**Exercise**: Write out exactly the lines of the material below, beginning at the top and ending at the line that contains "- the reaction ZrCl3* + F* + SiCl4(g)".

**Recorded data**:
************

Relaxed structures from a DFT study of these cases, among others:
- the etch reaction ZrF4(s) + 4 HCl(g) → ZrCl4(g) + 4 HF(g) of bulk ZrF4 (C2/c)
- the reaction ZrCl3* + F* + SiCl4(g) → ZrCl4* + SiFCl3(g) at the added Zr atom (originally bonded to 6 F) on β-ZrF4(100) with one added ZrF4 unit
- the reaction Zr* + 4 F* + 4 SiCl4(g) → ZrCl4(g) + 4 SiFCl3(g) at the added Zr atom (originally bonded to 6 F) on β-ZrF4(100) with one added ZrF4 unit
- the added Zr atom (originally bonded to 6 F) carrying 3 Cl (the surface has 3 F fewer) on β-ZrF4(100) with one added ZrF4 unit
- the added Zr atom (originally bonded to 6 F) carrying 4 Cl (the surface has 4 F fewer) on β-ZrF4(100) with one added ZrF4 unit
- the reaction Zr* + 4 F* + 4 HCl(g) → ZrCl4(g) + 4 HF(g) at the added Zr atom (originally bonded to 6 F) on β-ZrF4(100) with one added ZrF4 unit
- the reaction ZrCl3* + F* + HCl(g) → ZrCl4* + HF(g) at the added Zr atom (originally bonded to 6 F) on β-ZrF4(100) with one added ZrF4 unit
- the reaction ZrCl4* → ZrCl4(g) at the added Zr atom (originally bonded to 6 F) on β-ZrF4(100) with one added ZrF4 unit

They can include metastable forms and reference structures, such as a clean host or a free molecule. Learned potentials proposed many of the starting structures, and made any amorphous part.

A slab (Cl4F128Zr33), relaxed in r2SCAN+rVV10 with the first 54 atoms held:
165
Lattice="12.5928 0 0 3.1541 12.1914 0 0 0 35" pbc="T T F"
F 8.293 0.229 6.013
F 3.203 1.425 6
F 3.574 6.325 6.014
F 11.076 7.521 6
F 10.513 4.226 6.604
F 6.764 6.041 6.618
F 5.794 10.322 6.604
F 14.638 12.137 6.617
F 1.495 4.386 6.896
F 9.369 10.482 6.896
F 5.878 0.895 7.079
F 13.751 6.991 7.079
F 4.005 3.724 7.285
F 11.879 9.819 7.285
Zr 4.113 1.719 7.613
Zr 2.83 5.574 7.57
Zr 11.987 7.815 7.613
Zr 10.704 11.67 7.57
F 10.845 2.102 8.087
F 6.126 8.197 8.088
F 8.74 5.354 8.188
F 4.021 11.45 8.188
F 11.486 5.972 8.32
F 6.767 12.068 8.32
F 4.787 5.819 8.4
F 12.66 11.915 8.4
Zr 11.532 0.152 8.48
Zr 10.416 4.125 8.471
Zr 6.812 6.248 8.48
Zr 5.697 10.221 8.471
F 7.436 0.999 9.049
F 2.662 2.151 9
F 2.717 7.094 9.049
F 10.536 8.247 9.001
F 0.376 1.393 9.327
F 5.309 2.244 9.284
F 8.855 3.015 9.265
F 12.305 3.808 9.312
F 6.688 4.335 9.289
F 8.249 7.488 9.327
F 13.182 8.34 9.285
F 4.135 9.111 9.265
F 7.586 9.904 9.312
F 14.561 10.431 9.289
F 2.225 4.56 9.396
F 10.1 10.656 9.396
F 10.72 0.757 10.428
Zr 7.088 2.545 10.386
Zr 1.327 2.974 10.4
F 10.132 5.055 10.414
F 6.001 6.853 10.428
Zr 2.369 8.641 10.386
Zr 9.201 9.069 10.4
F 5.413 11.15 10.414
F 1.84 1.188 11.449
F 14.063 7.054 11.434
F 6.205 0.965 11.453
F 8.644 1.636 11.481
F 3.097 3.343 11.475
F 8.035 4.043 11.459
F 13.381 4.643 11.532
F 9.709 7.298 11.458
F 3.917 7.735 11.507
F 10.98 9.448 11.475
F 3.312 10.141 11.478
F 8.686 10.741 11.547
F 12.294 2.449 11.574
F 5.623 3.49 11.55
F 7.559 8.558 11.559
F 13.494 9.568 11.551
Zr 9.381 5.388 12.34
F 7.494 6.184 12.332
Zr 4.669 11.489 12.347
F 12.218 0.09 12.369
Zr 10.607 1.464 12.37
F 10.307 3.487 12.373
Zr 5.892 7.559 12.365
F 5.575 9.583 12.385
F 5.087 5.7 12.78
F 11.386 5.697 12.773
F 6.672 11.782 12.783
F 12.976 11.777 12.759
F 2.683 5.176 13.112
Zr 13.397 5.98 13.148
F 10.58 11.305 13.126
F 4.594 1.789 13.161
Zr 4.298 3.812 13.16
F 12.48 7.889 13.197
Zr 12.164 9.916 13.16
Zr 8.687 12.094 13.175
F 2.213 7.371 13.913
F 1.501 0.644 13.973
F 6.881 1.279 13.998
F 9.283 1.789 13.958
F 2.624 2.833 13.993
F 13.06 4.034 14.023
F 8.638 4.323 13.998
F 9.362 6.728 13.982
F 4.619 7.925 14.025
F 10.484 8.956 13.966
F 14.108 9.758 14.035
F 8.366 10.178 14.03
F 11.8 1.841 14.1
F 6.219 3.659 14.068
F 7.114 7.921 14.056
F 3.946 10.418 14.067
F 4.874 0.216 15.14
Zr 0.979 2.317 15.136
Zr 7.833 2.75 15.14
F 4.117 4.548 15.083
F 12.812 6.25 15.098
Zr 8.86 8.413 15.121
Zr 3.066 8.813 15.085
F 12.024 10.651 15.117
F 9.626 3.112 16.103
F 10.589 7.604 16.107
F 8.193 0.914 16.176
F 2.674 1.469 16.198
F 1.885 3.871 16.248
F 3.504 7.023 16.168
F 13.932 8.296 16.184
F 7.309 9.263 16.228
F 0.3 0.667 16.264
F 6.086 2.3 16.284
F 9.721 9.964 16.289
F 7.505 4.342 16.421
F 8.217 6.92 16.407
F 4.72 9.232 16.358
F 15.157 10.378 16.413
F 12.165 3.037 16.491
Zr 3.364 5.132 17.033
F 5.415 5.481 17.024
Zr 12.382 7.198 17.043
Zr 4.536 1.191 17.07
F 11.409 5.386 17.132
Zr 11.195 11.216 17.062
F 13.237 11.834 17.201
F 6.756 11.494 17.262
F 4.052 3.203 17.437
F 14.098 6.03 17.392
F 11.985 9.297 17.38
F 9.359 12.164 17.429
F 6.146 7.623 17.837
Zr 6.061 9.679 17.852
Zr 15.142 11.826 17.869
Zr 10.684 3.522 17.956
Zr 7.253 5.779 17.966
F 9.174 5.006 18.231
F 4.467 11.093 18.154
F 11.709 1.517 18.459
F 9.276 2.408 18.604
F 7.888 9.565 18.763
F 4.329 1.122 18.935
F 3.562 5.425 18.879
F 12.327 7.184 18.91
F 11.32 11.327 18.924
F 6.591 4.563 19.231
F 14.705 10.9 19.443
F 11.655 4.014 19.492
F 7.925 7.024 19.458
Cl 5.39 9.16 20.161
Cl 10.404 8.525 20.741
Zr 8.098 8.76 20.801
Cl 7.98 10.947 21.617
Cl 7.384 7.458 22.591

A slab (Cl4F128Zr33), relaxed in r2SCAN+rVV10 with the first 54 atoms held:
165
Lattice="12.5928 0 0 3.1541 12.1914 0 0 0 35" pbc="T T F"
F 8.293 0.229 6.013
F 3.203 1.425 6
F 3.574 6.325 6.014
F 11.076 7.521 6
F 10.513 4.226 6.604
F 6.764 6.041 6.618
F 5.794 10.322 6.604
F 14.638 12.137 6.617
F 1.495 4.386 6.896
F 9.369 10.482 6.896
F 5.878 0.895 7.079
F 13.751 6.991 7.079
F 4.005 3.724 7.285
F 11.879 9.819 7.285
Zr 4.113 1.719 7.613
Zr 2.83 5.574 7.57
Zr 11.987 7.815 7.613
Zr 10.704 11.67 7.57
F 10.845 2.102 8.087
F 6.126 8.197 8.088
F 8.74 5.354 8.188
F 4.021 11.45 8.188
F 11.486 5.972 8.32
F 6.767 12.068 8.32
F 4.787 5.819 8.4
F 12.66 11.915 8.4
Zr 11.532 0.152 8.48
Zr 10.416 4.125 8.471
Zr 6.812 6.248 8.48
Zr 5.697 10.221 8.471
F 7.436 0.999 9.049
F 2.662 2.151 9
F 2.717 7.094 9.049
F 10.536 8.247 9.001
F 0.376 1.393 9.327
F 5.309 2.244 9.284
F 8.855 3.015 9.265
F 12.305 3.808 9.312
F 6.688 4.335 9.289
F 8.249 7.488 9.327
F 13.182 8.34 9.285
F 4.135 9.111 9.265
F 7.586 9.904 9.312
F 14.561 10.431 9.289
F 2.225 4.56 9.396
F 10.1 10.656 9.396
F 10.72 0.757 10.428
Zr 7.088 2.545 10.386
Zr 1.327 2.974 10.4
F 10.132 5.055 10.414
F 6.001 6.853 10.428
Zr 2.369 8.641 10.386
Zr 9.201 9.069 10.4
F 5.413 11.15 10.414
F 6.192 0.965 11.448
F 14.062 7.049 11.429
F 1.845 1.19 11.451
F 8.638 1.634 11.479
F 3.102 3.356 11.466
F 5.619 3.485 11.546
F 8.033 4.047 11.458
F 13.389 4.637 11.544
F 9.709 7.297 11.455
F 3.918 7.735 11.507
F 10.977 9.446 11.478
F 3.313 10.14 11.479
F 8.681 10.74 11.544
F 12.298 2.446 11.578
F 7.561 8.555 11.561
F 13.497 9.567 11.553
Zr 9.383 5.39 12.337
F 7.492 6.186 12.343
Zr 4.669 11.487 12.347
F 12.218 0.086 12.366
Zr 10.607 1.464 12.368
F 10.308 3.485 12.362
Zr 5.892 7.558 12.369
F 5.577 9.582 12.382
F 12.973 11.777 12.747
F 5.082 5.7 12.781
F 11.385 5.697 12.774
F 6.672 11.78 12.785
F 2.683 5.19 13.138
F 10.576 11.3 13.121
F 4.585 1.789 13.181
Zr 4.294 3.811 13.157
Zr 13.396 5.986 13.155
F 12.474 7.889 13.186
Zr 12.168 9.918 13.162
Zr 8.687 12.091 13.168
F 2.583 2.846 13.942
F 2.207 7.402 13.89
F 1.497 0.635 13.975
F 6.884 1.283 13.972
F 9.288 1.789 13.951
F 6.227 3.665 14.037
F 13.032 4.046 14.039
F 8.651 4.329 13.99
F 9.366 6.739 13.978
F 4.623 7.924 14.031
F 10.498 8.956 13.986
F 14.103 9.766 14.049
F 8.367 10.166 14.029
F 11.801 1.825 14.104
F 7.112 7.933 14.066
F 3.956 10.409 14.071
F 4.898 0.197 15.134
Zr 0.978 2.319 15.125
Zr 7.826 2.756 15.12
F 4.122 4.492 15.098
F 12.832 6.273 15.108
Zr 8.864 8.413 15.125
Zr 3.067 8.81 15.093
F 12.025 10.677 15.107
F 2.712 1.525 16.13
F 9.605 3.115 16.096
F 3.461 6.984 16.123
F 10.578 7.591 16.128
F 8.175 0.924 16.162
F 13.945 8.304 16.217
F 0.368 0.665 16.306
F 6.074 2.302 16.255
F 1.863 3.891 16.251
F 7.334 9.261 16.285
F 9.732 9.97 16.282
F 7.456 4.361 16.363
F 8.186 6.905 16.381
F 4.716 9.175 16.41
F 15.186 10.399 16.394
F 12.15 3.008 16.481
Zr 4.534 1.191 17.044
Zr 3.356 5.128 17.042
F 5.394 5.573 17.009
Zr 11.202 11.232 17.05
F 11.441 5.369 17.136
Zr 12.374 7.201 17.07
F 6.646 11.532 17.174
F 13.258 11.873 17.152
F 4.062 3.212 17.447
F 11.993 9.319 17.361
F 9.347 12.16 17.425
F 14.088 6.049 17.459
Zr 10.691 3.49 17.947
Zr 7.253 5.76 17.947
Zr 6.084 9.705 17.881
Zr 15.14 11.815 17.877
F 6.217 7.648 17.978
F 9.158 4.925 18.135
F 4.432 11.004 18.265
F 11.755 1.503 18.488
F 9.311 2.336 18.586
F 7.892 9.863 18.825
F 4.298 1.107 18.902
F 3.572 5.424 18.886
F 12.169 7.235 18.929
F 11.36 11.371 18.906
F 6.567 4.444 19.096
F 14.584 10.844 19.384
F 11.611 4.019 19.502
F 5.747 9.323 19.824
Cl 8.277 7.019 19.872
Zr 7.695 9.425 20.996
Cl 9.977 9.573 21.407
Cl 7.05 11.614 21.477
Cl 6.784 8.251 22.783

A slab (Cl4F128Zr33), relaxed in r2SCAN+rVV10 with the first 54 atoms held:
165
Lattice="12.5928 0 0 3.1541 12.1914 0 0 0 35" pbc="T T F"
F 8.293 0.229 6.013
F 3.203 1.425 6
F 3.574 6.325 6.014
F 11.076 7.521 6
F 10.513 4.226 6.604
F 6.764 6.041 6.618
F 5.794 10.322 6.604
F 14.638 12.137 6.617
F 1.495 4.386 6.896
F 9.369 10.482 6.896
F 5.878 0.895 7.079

************

**Result for this task**:
Relaxed structures from a DFT study of these cases, among others:
- the etch reaction ZrF4(s) + 4 HCl(g) → ZrCl4(g) + 4 HF(g) of bulk ZrF4 (C2/c)
- the reaction ZrCl3* + F* + SiCl4(g) → ZrCl4* + SiFCl3(g) at the added Zr atom (originally bonded to 6 F) on β-ZrF4(100) with one added ZrF4 unit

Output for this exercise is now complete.